EXERCISE GOAL —
Send back exactly the lines from the opening line of the records below through the one with "may be lower".

DATASET —
First-principles data

## clean RuAl(110), surface Ru atom (bonded to H, 6 Al and 4 Ru, and to C of the adsorbate; 0.1 Å above the adsorbate-free surface's top heavy atom; one of 2 alike) beside reacted GaEt3 (split into C2H5Ga (on Al and Ru) and 2 × C2H5 (on Ru)), surface concentration Γ = 1.00 nm⁻²
RPBE ΔSCF on r2SCAN+rVV10 geometries results
remark: its lab check passed, but had no case like this; its calibration, in a metal, may not carry over; other products may be lower
EB(Ru 3d5/2) (EF = 0, calibrated to one experimental line): 278.77 eV

## Ru(0001)-(2×2) with 0.25 ML of O in hcp sites, surface Ru atom (bonded to 9 Ru, and to I of the adsorbate; 1.2 Å below the adsorbate-free surface's top heavy atom; one of 2 alike) beside intact adsorbed HfI4, surface concentration Γ = 0.99 nm⁻²
RPBE ΔSCF on r2SCAN+rVV10 geometries results
remark: its lab check passed, but had no case like this; partly dissociated, with a bond stretched by over 18%; a bond of the surface opens
EB(Ru 3d5/2) (EF = 0, calibrated to one experimental line): 279.60 eV
Ru 3d5/2 relative binding energy (substrate line set to zero): -0.40 eV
Simulation summary

At the r²SCAN+rVV10 level, LiAsF6·3H2O (P6_3mc) shows a closest H–O contact distance of 0.97 Å, a closest As–F contact distance of 1.74 Å and a closest Li–O contact distance of 2.07 Å.
According to r2SCAN, Y5Al3C4 (P4/mbm) has a closest Al–C contact distance of 2.06 Å, a closest Y–C contact distance of 2.44 Å and a closest Y–Al contact distance of 3.10 Å.
According to r2SCAN, CuMg31O32 (Pm-3m) has a closest Mg–O contact distance of 2.08 Å and a closest Cu–O contact distance of 2.12 Å.
According to r2SCAN, TiGeO4 (I-4m2) has a closest Ge–O contact distance of 1.89 Å and a closest Ti–O contact distance of 1.92 Å.
According to r²SCAN+U, NdFe3(BO3)4 (R32) has a closest B–O contact distance of 1.37 Å, a closest Fe–O contact distance of 1.97 Å and a closest Nd–O contact distance of 2.41 Å.
According to r²SCAN+rVV10, CsBi2CuS4 (Cmc2_1) has a closest Cu–S contact distance of 2.27 Å, a closest Bi–S contact distance of 2.69 Å and a closest Cs–S contact distance of 3.41 Å.
At the r²SCAN+rVV10 level, Ag2MgSnTe4 (I-42m) shows a closest Ag–Te contact distance of 2.76 Å, a closest Sn–Te contact distance of 2.78 Å and a closest Mg–Te contact distance of 2.81 Å.
At the r2SCAN level, U2RuC2 (I4/mmm) shows a closest Ru–C contact distance of 2.17 Å and a closest U–C contact distance of 2.33 Å.
According to r2SCAN, CaSi7N10 (Pc) has a closest Si–N contact distance of 1.66 Å and a closest Ca–N contact distance of 2.41 Å.
According to r2SCAN, layered perovskite Na2La2Ti3O10 has a closest Ti–O contact distance of 1.73 Å, a closest Na–O contact distance of 2.27 Å and a closest La–O contact distance of 2.55 Å.
According to r2SCAN, T′-praseodymium cuprate (I4/mmm) has a closest Cu–O contact distance of 1.99 Å and a closest Pr–O contact distance of 2.35 Å.
At the r2SCAN level, ZrPtAl (P-62c) shows a closest Pt–Al contact distance of 2.58 Å and a closest Zr–Pt contact distance of 2.80 Å.
At the r2SCAN level, RbHoO2 (R-3m) shows a closest Ho–O contact distance of 2.30 Å and a closest Rb–O contact distance of 2.91 Å.
At the r²SCAN+U level, Ba5Cr5O14 (C2/m) shows a closest Cr–O contact distance of 1.69 Å and a closest Ba–O contact distance of 2.66 Å.
According to r²SCAN+rVV10, BaCaMgAsP (Cmc2_1) has a closest Mg–P contact distance of 2.57 Å, a closest Mg–As contact distance of 2.74 Å, a closest Ca–P contact distance of 2.88 Å and a closest Ba–P contact distance of 3.26 Å.
At the r²SCAN+rVV10 level, Ba2La2Se5 (Cmce) shows a closest La–Se contact distance of 2.98 Å and a closest Ba–Se contact distance of 3.15 Å.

{"compound": "Cu2CdGeTe4(001) on top of LaCuO2(01-12)", "method": "r²SCAN+rVV10 with HSE06 band edges", "valence band discontinuity ΔE_v (positive if higher in Cu2CdGeTe4) [eV]": 1.60, "conduction band discontinuity ΔE_c (positive if higher in Cu2CdGeTe4) [eV]": -1.69}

Calculated properties

[r2SCAN] BaGeN2 in Cmce: formation energy = -0.69 eV per atom
[r2SCAN] Bi2Ta3S6 in P63/mcm: formation energy = -1.02 eV per atom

ANSWER TO THIS PROBLEM —
First-principles data

## clean RuAl(110), surface Ru atom (bonded to H, 6 Al and 4 Ru, and to C of the adsorbate; 0.1 Å above the adsorbate-free surface's top heavy atom; one of 2 alike) beside reacted GaEt3 (split into C2H5Ga (on Al and Ru) and 2 × C2H5 (on Ru)), surface concentration Γ = 1.00 nm⁻²
RPBE ΔSCF on r2SCAN+rVV10 geometries results
remark: its lab check passed, but had no case like this; its calibration, in a metal, may not carry over; other products may be lower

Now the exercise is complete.